## YOUR TASK
Repeat only the stretch of lines below that runs from the line with "C -1.561 2.133 -1.8" through the line with "O -0.352 -2.613 -0.657", unaltered.

Dataset entries:
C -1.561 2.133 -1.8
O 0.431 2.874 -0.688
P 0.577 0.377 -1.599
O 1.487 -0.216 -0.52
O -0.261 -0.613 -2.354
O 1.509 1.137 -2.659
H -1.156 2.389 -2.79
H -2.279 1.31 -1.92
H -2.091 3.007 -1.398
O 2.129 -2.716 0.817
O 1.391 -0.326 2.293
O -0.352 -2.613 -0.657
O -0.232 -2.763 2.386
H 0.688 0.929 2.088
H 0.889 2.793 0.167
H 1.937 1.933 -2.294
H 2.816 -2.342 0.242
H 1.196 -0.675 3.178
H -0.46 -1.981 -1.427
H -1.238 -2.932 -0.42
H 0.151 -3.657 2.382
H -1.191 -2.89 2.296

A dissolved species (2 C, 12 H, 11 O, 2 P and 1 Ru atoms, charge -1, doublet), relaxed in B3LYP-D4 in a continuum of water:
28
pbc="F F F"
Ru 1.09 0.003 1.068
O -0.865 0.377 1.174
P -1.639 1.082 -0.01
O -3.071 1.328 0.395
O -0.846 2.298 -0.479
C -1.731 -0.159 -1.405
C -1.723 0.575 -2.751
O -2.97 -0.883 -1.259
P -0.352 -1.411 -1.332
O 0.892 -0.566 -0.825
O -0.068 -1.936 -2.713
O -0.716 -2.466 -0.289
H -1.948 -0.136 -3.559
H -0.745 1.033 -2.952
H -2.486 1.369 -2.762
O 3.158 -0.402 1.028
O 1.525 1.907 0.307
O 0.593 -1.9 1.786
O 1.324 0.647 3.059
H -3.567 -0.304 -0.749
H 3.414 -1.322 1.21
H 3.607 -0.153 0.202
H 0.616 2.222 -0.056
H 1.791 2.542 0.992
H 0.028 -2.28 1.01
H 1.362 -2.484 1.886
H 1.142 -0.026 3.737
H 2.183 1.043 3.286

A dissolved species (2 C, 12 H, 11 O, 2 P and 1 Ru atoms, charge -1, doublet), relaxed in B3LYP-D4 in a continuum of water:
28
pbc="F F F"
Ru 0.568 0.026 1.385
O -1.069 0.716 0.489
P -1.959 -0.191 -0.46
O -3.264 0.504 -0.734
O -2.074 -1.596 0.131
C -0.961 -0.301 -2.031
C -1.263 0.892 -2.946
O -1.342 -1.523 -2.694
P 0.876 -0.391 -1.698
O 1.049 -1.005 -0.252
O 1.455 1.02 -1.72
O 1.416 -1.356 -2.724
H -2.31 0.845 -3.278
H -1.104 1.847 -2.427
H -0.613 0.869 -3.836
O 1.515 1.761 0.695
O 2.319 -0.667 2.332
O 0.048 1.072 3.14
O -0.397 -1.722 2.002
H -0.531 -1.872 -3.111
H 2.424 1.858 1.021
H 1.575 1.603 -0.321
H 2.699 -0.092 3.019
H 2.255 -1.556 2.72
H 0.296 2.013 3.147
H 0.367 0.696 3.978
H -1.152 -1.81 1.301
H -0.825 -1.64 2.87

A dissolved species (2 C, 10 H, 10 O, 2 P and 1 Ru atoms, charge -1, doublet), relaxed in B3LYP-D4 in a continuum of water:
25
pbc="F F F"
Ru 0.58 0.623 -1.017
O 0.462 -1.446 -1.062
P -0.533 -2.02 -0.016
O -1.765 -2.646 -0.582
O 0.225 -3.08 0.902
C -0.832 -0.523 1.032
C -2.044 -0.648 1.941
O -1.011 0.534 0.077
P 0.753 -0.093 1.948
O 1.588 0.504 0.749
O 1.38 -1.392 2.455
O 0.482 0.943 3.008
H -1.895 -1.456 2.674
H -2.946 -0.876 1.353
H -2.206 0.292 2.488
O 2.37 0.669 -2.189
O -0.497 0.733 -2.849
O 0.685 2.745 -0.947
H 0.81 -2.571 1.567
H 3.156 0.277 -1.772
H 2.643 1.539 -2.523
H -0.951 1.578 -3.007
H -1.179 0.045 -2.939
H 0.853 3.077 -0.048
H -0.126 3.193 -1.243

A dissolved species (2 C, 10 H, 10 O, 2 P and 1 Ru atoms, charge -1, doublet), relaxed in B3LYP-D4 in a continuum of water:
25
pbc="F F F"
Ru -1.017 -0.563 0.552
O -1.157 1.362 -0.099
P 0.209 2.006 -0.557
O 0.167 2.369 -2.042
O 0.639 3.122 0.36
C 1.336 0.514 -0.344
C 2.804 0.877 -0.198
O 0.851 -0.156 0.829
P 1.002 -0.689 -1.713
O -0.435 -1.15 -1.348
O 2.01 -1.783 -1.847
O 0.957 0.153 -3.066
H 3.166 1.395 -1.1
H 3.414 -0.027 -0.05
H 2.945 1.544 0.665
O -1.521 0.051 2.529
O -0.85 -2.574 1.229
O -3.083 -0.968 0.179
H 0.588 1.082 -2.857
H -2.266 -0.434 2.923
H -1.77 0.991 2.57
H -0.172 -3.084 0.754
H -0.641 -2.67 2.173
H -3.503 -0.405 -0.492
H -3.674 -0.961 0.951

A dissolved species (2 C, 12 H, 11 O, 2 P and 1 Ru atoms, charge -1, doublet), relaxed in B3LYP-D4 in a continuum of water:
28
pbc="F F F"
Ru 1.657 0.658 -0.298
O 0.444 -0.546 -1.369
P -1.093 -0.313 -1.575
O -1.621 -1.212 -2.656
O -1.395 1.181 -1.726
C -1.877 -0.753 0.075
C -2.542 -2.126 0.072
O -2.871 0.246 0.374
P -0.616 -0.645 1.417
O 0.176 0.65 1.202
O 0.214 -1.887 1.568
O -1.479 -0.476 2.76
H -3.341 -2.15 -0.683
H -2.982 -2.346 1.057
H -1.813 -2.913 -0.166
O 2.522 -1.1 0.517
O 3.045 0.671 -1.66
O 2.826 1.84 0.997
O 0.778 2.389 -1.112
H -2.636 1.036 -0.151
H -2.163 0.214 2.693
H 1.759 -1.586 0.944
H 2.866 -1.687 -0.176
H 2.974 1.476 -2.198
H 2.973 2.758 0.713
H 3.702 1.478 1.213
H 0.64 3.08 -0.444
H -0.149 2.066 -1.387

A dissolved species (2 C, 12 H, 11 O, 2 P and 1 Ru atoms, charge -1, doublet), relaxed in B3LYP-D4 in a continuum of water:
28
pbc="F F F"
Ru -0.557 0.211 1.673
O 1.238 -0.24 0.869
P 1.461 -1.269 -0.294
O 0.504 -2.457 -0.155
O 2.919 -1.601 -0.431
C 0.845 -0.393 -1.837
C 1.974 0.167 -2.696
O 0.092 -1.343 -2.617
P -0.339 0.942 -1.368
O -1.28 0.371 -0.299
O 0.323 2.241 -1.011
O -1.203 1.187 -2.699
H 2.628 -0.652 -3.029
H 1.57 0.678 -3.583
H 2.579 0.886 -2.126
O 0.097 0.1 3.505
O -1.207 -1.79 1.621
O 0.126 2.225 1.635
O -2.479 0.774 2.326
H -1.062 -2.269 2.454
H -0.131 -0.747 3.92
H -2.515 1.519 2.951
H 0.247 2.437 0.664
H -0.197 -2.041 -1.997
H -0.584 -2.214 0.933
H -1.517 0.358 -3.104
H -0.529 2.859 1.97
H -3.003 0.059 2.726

==

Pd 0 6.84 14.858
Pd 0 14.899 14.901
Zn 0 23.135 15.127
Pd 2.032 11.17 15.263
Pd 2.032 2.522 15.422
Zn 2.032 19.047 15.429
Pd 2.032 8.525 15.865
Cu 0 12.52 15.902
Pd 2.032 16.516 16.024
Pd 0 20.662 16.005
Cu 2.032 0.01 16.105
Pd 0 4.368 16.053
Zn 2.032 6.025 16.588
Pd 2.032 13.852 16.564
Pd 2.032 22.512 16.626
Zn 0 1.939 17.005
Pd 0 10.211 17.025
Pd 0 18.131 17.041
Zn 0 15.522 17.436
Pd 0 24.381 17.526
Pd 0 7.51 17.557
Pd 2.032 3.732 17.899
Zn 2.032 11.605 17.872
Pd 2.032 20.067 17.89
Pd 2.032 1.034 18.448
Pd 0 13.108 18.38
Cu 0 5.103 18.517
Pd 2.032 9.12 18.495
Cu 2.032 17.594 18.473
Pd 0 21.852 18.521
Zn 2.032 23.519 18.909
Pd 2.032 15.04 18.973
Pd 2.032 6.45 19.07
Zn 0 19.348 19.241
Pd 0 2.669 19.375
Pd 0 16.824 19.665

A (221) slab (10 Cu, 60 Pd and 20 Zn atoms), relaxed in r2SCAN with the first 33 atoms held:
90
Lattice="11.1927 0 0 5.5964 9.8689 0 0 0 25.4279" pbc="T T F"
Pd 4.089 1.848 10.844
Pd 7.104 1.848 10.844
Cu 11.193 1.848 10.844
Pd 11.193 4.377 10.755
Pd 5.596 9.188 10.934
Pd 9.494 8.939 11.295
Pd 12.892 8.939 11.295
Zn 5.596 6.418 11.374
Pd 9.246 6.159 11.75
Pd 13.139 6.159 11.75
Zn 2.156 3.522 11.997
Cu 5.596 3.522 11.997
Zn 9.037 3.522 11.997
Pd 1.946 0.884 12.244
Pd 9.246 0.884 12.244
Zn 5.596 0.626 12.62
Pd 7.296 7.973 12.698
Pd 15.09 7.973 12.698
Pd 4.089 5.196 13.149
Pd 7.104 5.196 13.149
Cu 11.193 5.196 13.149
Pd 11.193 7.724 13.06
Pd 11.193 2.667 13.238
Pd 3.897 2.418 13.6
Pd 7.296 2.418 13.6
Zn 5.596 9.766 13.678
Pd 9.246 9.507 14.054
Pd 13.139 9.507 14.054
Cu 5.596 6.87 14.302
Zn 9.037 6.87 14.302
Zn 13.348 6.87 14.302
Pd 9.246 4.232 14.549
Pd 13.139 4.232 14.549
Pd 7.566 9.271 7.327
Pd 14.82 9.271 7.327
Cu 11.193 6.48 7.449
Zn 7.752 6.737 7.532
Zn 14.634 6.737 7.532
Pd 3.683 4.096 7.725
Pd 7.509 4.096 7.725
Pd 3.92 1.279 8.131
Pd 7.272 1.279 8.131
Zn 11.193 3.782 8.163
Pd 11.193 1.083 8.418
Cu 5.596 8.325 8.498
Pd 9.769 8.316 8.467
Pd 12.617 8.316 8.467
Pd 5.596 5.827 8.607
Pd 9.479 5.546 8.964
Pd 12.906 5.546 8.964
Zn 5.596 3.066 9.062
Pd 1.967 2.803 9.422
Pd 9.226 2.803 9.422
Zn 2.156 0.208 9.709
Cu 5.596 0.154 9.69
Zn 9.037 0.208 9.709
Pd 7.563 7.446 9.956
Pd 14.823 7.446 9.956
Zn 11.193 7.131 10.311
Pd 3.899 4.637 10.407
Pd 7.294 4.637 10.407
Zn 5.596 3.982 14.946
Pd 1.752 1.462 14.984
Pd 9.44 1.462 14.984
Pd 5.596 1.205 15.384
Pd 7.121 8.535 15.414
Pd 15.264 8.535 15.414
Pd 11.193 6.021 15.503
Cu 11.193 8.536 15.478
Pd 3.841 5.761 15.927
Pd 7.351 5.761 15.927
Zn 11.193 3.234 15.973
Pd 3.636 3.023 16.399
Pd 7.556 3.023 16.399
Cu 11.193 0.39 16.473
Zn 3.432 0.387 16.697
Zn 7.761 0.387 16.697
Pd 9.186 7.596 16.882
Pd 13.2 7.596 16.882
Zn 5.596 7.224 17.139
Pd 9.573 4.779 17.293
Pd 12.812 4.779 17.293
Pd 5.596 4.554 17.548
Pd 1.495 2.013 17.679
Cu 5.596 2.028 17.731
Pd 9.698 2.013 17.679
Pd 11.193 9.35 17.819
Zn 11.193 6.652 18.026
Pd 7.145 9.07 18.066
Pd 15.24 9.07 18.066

## FINISHED TASK
C -1.561 2.133 -1.8
O 0.431 2.874 -0.688
P 0.577 0.377 -1.599
O 1.487 -0.216 -0.52
O -0.261 -0.613 -2.354
O 1.509 1.137 -2.659
H -1.156 2.389 -2.79
H -2.279 1.31 -1.92
H -2.091 3.007 -1.398
O 2.129 -2.716 0.817
O 1.391 -0.326 2.293
O -0.352 -2.613 -0.657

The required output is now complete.